• WHAT TO PRODUCE: Print exactly the lines starting at the one that contains "Zr2SSe2Te, nanosheet, +2%" and ending at the last line of the listing below.

[SOURCE MATERIAL — start]

DFT results

crystal, symmetry, case, functional, calculated E_gap [eV]
BiAu4In2Sb, "Amm2, #38", "ε = +1.6% along [010], all other strain components zero", r2SCAN meta-GGA, 0.00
Calculated properties

D022 NbPd3 in I4/mmm, tetragonal, ε_biax = +1.6% in the (100) plane; SCAN; density of electronic states g(E) within roughly 0.2 eV on either side of the Fermi level 0.442 states/eV per atom; Fermi-surface average of vF 4.796 10⁵ m/s
hexagonal close-packed Zn, uniaxial strain ∥ [0001]: -1%; PBE+D3(BJ); density of electronic states g(E) within roughly 0.2 eV on either side of the Fermi level 0.181 states/eV per atom; Fermi-surface average of vF 14.57 10⁵ m/s; E_strain 0.757 meV atom⁻¹; uniaxial normal stress (compression negative) -1.282 GPa
Rh3Cu3In2 in R-3m, on the lattice of Rh3Cu3Al2; revPBE; density of electronic states g(E) within roughly 0.2 eV on either side of the Fermi level 0.627 states/eV per atom
PdAu2InSn in P3m1, trigonal, with the lattice vectors of CoAu2InSn; MS2; density of electronic states g(E) within roughly 0.2 eV on either side of the Fermi level 0.321 states/eV per atom
MnCoPtNi in Pmmm, orthorhombic; WC; density of electronic states g(E) within roughly 0.2 eV on either side of the Fermi level 1.120 states/eV per atom; Fermi-surface average of vF 2.550 10⁵ m/s; spin polarization P close to the Fermi level 33.95 %; maximum spin magnetic moment on a single atom 2.839 μB
Co4SiGe3 in Cm; DFT (PBEsol); density of electronic states g(E) within roughly 0.2 eV on either side of the Fermi level 0.520 states/eV per atom
PbSiAs2 in P3m1, trigonal; LAK; density of electronic states g(E) within roughly 0.2 eV on either side of the Fermi level 0.306 states/eV per atom; Fermi-surface average of vF 6.823 10⁵ m/s
TiRu3Al6 in Amm2, orthorhombic, ε_biax = +2% in the (010) plane; DFT (r2SCAN); density of electronic states g(E) within roughly 0.2 eV on either side of the Fermi level 0.361 states/eV per atom; E_strain 11.09 meV atom⁻¹; half-trace of the in-plane stress tensor (compression negative) 5.965 GPa
CoSi2 in P6/mmm, hexagonal; DFT (PBEsol); density of electronic states g(E) within roughly 0.2 eV on either side of the Fermi level 0.921 states/eV per atom; Fermi-surface average of vF 3.756 10⁵ m/s; spin polarization P close to the Fermi level 3.67 %; maximum spin magnetic moment on a single atom 0.350 μB; relative energy E_rel (reference: Cmce structure) 786.2 meV atom⁻¹
ZrC in P6_3/mmc, hexagonal; optB86b-vdW; density of electronic states g(E) within roughly 0.2 eV on either side of the Fermi level 0.101 states/eV per atom
PdNi2 in P6_3/mmc, hexagonal; DFT (PBE); density of electronic states g(E) within roughly 0.2 eV on either side of the Fermi level 2.035 states/eV per atom; spin polarization P close to the Fermi level -77.65 %; maximum spin magnetic moment on a single atom 0.792 μB
CrWB2 in Amm2, orthorhombic; DFT (r2SCAN); density of electronic states g(E) within roughly 0.2 eV on either side of the Fermi level 0.500 states/eV per atom; Fermi-surface average of vF 4.617 10⁵ m/s
TaNbC in P3m1, trigonal, uniaxial strain ∥ [1-100]: +2%; rSCAN; density of electronic states g(E) within roughly 0.2 eV on either side of the Fermi level 0.255 states/eV per atom; Fermi-surface average of vF 3.570 10⁵ m/s
hcp Fe in P63/mmc, -3% uniaxial strain along [11-20]; DFT (PBEsol) (remark: doubtful); density of electronic states g(E) within roughly 0.2 eV on either side of the Fermi level 1.236 states/eV per atom; Fermi-surface average of vF 3.688 10⁵ m/s
Zr2SSe2Te, nanosheet, +2% equibiaxial in-plane strain; WC (remark: doubtful); density of electronic states g(E) within roughly 0.2 eV on either side of the Fermi level 0.074 states/eV per atom
CoPtNi2Si4 in Pm, monoclinic; optB88-vdW; density of electronic states g(E) within roughly 0.2 eV on either side of the Fermi level 0.279 states/eV per atom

[SOURCE MATERIAL — finish]

• TASK OUTPUT:
Zr2SSe2Te, nanosheet, +2% equibiaxial in-plane strain; WC (remark: doubtful); density of electronic states g(E) within roughly 0.2 eV on either side of the Fermi level 0.074 states/eV per atom
CoPtNi2Si4 in Pm, monoclinic; optB88-vdW; density of electronic states g(E) within roughly 0.2 eV on either side of the Fermi level 0.279 states/eV per atom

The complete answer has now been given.